WORK TO BE COMPLETED: Please write out the listing exactly, with nothing altered.

INPUT DATA:
{"formula": "SrCu8P4", "sg": "I4/m", "xc": "r2SCAN meta-GGA", "mean Bader charge (Sr) [e]": 1.50, "mean Bader charge (Cu) [e]": 0.23, "mean Bader charge (P) [e]": -0.84}
{"formula": "Co5Si", "sg": "Cmmm", "xc": "r2SCAN meta-GGA", "nearest neighbours (Co–Si) [Å]": 2.37, "nearest neighbours (Co–Co) [Å]": 2.38}
{"formula": "TaNiS5", "sg": "Cmcm", "xc": "r²SCAN+rVV10", "quadrupole coupling size (Ta) [MHz]": 380, "highest NQR line (Ta) [MHz]": 79.9}
{"formula": "Sn2OF2", "sg": "P4_2/nmc", "case": "119Sn Mössbauer spectroscopy", "xc": "r2SCAN meta-GGA", "isomer shift against CaSnO3 or SnO2 (Sn) [mm/s]": 3.68, "quadrupole splitting (Sn) [mm/s]": 2.62, "field gradient Vzz (Sn) [×10²¹ V/m²]": -31.3, "field gradient's asymmetry (Sn)": 0.27}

WRITTEN ANSWER:
{"formula": "SrCu8P4", "sg": "I4/m", "xc": "r2SCAN meta-GGA", "mean Bader charge (Sr) [e]": 1.50, "mean Bader charge (Cu) [e]": 0.23, "mean Bader charge (P) [e]": -0.84}
{"formula": "Co5Si", "sg": "Cmmm", "xc": "r2SCAN meta-GGA", "nearest neighbours (Co–Si) [Å]": 2.37, "nearest neighbours (Co–Co) [Å]": 2.38}
{"formula": "TaNiS5", "sg": "Cmcm", "xc": "r²SCAN+rVV10", "quadrupole coupling size (Ta) [MHz]": 380, "highest NQR line (Ta) [MHz]": 79.9}
{"formula": "Sn2OF2", "sg": "P4_2/nmc", "case": "119Sn Mössbauer spectroscopy", "xc": "r2SCAN meta-GGA", "isomer shift against CaSnO3 or SnO2 (Sn) [mm/s]": 3.68, "quadrupole splitting (Sn) [mm/s]": 2.62, "field gradient Vzz (Sn) [×10²¹ V/m²]": -31.3, "field gradient's asymmetry (Sn)": 0.27}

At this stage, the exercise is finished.